The problem
An acceptable answer repeats exactly the line with "[DFT-r2SCAN] Ba2Br2MgS2 (space" and each line after it through the end of the entries, and includes nothing else.

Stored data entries
Computed values

[r²SCAN+D3(BJ)] N2O2Pt (space group R-3m, #166), biaxially strained by +4.5% in the (0001) plane: elastic strain energy = 39.60 meV/atom, mean in-plane normal stress in the tension-positive convention = 10.35 GPa
[DFT-PBEsol] HgP2 (space group Pna2_1, #33), -0.75% uniaxial deformation along [001]: elastic strain energy = 0.257 meV/atom, σ (uniaxial, tension positive) = -0.483 GPa
[DFT (LDA)] RuAl2 (space group I4/mmm), -2.25% uniaxial strain along [110]: elastic strain energy = 7.028 meV/atom, σ (uniaxial, tension positive) = -7.422 GPa
[DFT-r2SCAN] Ba2Br2MgS2 (space group I4/mmm, #139), biaxially strained by +1% in the (100) plane: elastic strain energy = 1.369 meV/atom, mean in-plane normal stress in the tension-positive convention = 0.730 GPa
[DFT-r2SCAN] 2H-CuO2Y, biaxially strained by -1% in the (0001) plane: elastic strain energy = 1.938 meV/atom, mean in-plane normal stress in the tension-positive convention = -2.054 GPa
[Stillinger-Weber (force field)] Zn5S2SeTe2 (space group R3m), +1.5% uniaxial strain along [1-100], other dimensions held: elastic strain energy = 2.756 meV/atom, σ (uniaxial, tension positive) = 2.378 GPa
[DFT-r2SCAN] Al2As3B (space group I-4m2, #119), biaxially strained by +1.5% in the (001) plane: elastic strain energy = 4.101 meV/atom, mean in-plane normal stress in the tension-positive convention = 2.184 GPa
[DFT-r2SCAN] Cd2O4Sn (space group Pbam, #55), +0.75% uniaxial deformation along [001]: elastic strain energy = 0.476 meV/atom, σ (uniaxial, tension positive) = 1.589 GPa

Response below
[DFT-r2SCAN] Ba2Br2MgS2 (space group I4/mmm, #139), biaxially strained by +1% in the (100) plane: elastic strain energy = 1.369 meV/atom, mean in-plane normal stress in the tension-positive convention = 0.730 GPa
[DFT-r2SCAN] 2H-CuO2Y, biaxially strained by -1% in the (0001) plane: elastic strain energy = 1.938 meV/atom, mean in-plane normal stress in the tension-positive convention = -2.054 GPa
[Stillinger-Weber (force field)] Zn5S2SeTe2 (space group R3m), +1.5% uniaxial strain along [1-100], other dimensions held: elastic strain energy = 2.756 meV/atom, σ (uniaxial, tension positive) = 2.378 GPa
[DFT-r2SCAN] Al2As3B (space group I-4m2, #119), biaxially strained by +1.5% in the (001) plane: elastic strain energy = 4.101 meV/atom, mean in-plane normal stress in the tension-positive convention = 2.184 GPa
[DFT-r2SCAN] Cd2O4Sn (space group Pbam, #55), +0.75% uniaxial deformation along [001]: elastic strain energy = 0.476 meV/atom, σ (uniaxial, tension positive) = 1.589 GPa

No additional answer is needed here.